[Task objective] Please set down each line of the data again, unchanged.

#### Records for the exercise ####

Simulation summary

DFT-r2SCAN predicts that barium aluminosilicate (P3̄, #147) has a strongest Raman line of 102 cm-1, a strongest Raman line percent of area of 40, a strongest Raman line efficiency of 29 ×10⁻⁹ per cm per sr, a total Raman efficiency of 73 ×10⁻⁹ per cm per sr and a mean electronic permittivity of 2.49.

[DFT-r2SCAN] tetragonal LuTaO₄ (No. 115): unit cell dimension a = 3.550 Å, lattice constant c = 5.328 Å, mass density = 10.39 g cm⁻³, average nearest-neighbour interatomic distance = 2.077 Å [measured: LuTaO4 (phase not stated): density = 9.75 g/cm³]
[PET-OMat-S (machine-learned potential)] NiPd (P-6m2): V/N = 13 Å^3/atom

Crystal; System; Method; Remark; Result
film of Al3Sc(111) on LaInO3(100); -; r²SCAN+rVV10 with HSE06 band edges; -; barrier height ΦBn 0.73 eV
B in place of Ge at the interface of TiGe2(010) on Ge(001); 1.24×10¹⁴ per cm²; r²SCAN; "another sort of site lies lower; the contact is strongly strained; an idealized interface; this method failed its lab check"; "substitutional impurity energy in the bulk of the germanium, referenced to the principal interfacial site 0.65 eV; ΔE (substituting for Ge in Ge atomic layer 7, with respect to the main interfacial site) 0.60 eV; E(Ge site, 3rd atomic layer of Ge) − E(main interface site) 0.26 eV; relative energy (Ge site in the 2nd Ge atomic layer vs. main interface site) 0.40 eV; relative energy when substituting for Ge in the first Ge atomic layer (main interface site = 0) 0.69 eV; energy on the Ge site in the first atomic layer of TiGe2 relative to the main interface site 0.00 eV"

Simulation summary

compound	space group	theory	calculated band gap [eV]
TiMo$_3$Al$_8$	Pm, no. 6	r2SCAN	0.0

DFT results

Formula  Method  Near-Fermi-level density of states (DOS, window half-width ≈ 0.2 eV) [states/eV per atom]  ⟨vF⟩ [10⁵ m/s]  C11 [GPa]  C12 [GPa]  C44 [GPa]
bcc gold  LAK  0.272  14.84  94.97  101.5  34.70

####

[Problem solution]
Simulation summary

DFT-r2SCAN predicts that barium aluminosilicate (P3̄, #147) has a strongest Raman line of 102 cm-1, a strongest Raman line percent of area of 40, a strongest Raman line efficiency of 29 ×10⁻⁹ per cm per sr, a total Raman efficiency of 73 ×10⁻⁹ per cm per sr and a mean electronic permittivity of 2.49.

[DFT-r2SCAN] tetragonal LuTaO₄ (No. 115): unit cell dimension a = 3.550 Å, lattice constant c = 5.328 Å, mass density = 10.39 g cm⁻³, average nearest-neighbour interatomic distance = 2.077 Å [measured: LuTaO4 (phase not stated): density = 9.75 g/cm³]
[PET-OMat-S (machine-learned potential)] NiPd (P-6m2): V/N = 13 Å^3/atom

Crystal; System; Method; Remark; Result
film of Al3Sc(111) on LaInO3(100); -; r²SCAN+rVV10 with HSE06 band edges; -; barrier height ΦBn 0.73 eV
B in place of Ge at the interface of TiGe2(010) on Ge(001); 1.24×10¹⁴ per cm²; r²SCAN; "another sort of site lies lower; the contact is strongly strained; an idealized interface; this method failed its lab check"; "substitutional impurity energy in the bulk of the germanium, referenced to the principal interfacial site 0.65 eV; ΔE (substituting for Ge in Ge atomic layer 7, with respect to the main interfacial site) 0.60 eV; E(Ge site, 3rd atomic layer of Ge) − E(main interface site) 0.26 eV; relative energy (Ge site in the 2nd Ge atomic layer vs. main interface site) 0.40 eV; relative energy when substituting for Ge in the first Ge atomic layer (main interface site = 0) 0.69 eV; energy on the Ge site in the first atomic layer of TiGe2 relative to the main interface site 0.00 eV"

Simulation summary

compound	space group	theory	calculated band gap [eV]
TiMo$_3$Al$_8$	Pm, no. 6	r2SCAN	0.0

DFT results

Formula  Method  Near-Fermi-level density of states (DOS, window half-width ≈ 0.2 eV) [states/eV per atom]  ⟨vF⟩ [10⁵ m/s]  C11 [GPa]  C12 [GPa]  C44 [GPa]
bcc gold  LAK  0.272  14.84  94.97  101.5  34.70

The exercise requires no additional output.